**About this task:** Reproduce this listing from its first line through the line with "ML-LDA run on", inclusive, leaving out all that follows.

**Records shown:**
━━━━━━━━━━

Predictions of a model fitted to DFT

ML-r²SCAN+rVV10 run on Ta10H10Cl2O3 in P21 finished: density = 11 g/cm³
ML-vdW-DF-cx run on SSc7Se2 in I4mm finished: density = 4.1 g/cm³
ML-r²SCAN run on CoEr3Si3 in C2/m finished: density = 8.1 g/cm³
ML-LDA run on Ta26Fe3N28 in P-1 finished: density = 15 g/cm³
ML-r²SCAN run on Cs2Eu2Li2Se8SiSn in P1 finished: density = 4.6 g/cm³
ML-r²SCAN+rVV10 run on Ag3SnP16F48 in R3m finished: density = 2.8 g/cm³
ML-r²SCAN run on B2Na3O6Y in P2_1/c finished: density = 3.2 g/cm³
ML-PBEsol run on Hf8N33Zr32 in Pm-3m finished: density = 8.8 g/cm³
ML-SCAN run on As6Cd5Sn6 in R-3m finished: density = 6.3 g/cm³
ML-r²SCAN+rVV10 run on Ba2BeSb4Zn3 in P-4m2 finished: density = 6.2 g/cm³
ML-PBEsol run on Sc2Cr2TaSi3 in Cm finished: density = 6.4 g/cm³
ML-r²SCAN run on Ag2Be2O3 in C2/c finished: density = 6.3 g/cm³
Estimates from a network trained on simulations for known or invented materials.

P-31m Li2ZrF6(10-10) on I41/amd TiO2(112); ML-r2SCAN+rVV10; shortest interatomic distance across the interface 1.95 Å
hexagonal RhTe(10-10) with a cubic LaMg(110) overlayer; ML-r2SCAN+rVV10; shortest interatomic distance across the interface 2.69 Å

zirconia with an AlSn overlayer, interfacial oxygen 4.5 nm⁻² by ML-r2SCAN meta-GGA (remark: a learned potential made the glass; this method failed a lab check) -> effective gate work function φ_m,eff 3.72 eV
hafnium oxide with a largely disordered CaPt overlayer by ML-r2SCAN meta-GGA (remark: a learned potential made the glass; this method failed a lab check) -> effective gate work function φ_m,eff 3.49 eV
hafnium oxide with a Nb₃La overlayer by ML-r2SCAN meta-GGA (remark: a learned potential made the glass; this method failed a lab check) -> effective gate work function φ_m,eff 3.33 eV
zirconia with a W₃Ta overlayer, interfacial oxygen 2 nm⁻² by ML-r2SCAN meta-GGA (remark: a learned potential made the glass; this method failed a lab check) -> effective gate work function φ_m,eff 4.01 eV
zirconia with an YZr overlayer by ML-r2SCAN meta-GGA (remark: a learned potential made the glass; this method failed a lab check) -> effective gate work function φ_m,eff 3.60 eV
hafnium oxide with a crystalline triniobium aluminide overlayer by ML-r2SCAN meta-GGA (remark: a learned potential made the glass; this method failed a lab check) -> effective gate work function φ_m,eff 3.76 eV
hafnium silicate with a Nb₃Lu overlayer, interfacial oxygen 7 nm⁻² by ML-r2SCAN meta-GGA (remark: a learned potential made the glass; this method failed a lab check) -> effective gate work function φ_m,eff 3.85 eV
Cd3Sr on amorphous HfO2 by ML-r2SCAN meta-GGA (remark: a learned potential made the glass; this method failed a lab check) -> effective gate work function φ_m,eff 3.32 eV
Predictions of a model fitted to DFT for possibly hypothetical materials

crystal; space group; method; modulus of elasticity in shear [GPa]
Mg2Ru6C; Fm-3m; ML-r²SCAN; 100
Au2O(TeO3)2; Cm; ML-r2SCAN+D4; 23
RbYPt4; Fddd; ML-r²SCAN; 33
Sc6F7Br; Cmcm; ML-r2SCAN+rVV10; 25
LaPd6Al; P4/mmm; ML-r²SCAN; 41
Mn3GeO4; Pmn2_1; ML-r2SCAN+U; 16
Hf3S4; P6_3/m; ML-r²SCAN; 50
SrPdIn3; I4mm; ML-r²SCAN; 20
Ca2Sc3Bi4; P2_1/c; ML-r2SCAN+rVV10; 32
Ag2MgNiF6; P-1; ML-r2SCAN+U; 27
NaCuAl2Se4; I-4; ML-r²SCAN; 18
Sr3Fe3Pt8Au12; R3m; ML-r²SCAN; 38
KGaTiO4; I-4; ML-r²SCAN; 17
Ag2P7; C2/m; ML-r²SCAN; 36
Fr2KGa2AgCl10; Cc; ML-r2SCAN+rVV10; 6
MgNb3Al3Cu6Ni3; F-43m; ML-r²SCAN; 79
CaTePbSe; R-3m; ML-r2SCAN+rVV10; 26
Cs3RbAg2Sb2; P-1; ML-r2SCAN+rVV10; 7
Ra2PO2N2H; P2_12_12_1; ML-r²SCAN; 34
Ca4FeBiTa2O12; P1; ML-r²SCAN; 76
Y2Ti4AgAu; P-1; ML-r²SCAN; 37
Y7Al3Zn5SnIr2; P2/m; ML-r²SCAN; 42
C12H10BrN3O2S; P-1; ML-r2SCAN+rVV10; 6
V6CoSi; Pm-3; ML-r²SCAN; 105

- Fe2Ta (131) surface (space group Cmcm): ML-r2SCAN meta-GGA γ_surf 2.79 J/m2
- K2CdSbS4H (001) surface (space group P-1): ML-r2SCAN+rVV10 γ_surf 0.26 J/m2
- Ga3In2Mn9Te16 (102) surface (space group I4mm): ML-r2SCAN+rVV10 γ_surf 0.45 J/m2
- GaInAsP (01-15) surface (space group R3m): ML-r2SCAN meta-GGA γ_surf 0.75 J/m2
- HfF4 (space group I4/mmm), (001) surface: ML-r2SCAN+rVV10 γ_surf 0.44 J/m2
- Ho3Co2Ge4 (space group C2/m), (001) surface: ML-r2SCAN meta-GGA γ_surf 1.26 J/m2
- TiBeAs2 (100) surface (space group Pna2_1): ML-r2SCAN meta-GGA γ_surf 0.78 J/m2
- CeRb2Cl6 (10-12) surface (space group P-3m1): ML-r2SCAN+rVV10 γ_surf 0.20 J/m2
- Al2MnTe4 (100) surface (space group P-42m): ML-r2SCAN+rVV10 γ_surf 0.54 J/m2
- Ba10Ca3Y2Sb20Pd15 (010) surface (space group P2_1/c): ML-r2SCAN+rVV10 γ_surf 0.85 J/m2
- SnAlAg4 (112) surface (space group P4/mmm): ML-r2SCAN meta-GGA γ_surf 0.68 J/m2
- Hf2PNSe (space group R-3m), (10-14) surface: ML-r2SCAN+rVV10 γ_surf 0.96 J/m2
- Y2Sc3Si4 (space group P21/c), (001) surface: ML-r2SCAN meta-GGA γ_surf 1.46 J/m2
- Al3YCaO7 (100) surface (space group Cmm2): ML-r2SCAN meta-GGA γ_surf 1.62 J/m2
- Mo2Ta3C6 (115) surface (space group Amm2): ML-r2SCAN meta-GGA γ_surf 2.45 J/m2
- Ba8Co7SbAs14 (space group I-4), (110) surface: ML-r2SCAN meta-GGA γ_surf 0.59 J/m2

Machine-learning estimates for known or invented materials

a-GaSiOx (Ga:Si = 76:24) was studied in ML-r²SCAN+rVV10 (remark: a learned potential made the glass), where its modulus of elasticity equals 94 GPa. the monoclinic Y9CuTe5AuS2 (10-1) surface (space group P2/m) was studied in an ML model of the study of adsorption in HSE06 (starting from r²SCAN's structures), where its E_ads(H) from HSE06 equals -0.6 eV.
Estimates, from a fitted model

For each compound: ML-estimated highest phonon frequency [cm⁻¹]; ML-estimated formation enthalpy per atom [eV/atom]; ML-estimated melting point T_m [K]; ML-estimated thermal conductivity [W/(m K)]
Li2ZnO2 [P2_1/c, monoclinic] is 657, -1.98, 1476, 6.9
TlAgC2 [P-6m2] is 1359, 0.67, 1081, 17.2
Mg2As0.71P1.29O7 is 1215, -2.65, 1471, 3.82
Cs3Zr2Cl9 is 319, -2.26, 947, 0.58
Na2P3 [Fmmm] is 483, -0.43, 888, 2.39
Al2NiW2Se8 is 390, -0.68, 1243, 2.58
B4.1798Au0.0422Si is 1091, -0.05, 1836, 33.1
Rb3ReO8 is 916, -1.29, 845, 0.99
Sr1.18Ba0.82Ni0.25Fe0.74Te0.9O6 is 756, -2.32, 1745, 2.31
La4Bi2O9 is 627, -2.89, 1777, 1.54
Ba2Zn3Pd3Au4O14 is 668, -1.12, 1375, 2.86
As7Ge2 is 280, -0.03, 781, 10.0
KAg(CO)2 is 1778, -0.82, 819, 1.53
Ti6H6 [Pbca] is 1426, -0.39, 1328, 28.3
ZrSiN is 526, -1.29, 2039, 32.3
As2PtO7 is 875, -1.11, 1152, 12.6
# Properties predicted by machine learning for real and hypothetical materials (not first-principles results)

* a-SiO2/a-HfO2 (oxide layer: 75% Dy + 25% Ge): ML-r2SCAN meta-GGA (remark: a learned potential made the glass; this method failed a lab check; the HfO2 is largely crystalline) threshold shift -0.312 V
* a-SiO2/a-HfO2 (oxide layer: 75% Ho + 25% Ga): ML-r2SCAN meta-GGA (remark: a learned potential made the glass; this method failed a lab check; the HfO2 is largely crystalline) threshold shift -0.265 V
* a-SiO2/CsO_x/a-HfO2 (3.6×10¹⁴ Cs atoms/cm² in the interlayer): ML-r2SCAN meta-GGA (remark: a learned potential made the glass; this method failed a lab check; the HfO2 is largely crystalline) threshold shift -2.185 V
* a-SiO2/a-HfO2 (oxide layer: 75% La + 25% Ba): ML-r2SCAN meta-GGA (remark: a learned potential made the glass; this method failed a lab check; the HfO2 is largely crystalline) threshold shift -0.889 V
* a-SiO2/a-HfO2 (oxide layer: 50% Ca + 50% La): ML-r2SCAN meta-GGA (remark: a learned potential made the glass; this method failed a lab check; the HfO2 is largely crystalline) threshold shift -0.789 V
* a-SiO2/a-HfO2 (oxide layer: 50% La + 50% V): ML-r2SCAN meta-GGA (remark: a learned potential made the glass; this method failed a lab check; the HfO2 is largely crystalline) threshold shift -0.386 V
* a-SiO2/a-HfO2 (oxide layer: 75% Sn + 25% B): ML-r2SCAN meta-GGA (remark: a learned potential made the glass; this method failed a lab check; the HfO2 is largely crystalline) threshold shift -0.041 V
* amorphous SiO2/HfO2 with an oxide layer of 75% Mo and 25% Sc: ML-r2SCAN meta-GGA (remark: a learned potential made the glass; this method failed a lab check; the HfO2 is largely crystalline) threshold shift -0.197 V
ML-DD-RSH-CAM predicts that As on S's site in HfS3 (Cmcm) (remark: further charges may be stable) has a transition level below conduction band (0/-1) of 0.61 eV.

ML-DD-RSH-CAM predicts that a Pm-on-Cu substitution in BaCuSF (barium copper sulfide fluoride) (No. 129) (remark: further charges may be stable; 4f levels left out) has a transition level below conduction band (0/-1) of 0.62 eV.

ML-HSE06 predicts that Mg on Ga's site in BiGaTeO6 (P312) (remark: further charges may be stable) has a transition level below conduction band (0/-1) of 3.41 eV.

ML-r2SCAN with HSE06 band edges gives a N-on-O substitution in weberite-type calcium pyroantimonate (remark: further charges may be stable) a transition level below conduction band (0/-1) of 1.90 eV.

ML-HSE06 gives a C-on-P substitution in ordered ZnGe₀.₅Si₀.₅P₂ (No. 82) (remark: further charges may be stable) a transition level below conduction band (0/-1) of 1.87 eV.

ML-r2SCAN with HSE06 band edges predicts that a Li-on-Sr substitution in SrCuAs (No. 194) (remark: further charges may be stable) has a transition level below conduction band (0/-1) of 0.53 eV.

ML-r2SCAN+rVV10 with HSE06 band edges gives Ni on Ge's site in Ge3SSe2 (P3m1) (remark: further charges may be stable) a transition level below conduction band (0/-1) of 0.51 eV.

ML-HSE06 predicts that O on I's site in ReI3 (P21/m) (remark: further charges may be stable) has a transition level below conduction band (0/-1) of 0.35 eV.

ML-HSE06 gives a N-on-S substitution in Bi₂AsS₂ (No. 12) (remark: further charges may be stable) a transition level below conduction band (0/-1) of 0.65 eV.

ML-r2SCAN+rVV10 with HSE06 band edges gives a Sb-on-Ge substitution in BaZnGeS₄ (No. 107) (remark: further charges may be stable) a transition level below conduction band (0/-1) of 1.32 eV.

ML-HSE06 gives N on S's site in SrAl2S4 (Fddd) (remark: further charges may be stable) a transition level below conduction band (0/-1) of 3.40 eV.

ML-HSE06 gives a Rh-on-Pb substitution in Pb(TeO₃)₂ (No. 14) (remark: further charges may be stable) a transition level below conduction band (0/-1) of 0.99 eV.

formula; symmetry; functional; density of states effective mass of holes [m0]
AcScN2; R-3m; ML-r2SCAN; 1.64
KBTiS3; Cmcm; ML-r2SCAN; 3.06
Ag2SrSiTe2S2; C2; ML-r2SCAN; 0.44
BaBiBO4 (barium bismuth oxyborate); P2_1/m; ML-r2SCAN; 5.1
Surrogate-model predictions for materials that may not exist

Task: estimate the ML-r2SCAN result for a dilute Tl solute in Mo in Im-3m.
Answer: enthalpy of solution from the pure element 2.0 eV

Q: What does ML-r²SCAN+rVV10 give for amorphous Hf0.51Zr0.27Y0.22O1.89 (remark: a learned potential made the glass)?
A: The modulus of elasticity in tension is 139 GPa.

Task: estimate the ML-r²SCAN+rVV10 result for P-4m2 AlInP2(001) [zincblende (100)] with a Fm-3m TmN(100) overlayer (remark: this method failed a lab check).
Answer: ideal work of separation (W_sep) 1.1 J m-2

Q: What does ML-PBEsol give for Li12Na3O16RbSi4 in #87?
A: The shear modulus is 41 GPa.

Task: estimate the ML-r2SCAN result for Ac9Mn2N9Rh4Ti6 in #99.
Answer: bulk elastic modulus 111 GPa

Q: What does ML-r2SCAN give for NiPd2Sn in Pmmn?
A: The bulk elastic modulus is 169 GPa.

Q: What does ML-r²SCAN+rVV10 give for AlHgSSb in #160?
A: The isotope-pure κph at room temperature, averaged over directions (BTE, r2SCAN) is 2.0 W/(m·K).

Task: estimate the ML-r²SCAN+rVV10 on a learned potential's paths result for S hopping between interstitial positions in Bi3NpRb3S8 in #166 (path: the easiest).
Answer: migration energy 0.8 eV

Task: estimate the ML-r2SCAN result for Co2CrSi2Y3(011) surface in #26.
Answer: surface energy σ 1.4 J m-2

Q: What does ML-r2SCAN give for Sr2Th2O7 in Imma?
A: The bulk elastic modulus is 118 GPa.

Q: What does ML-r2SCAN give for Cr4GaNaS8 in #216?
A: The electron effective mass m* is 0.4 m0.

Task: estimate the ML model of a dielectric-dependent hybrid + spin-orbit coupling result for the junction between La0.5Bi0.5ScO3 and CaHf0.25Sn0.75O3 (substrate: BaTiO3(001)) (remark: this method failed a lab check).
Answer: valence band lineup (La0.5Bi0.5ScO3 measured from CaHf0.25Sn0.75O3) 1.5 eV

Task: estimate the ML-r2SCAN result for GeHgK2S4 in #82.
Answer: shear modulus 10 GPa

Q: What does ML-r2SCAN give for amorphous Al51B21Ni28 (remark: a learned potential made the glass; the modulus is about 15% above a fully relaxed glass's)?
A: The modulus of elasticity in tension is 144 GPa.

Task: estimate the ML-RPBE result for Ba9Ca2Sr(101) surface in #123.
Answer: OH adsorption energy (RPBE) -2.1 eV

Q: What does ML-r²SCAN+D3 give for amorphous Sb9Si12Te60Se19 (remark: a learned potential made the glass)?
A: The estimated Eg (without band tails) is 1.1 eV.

━━━━━━━━━━

**Solution to the problem:**
Predictions of a model fitted to DFT

ML-r²SCAN+rVV10 run on Ta10H10Cl2O3 in P21 finished: density = 11 g/cm³
ML-vdW-DF-cx run on SSc7Se2 in I4mm finished: density = 4.1 g/cm³
ML-r²SCAN run on CoEr3Si3 in C2/m finished: density = 8.1 g/cm³
ML-LDA run on Ta26Fe3N28 in P-1 finished: density = 15 g/cm³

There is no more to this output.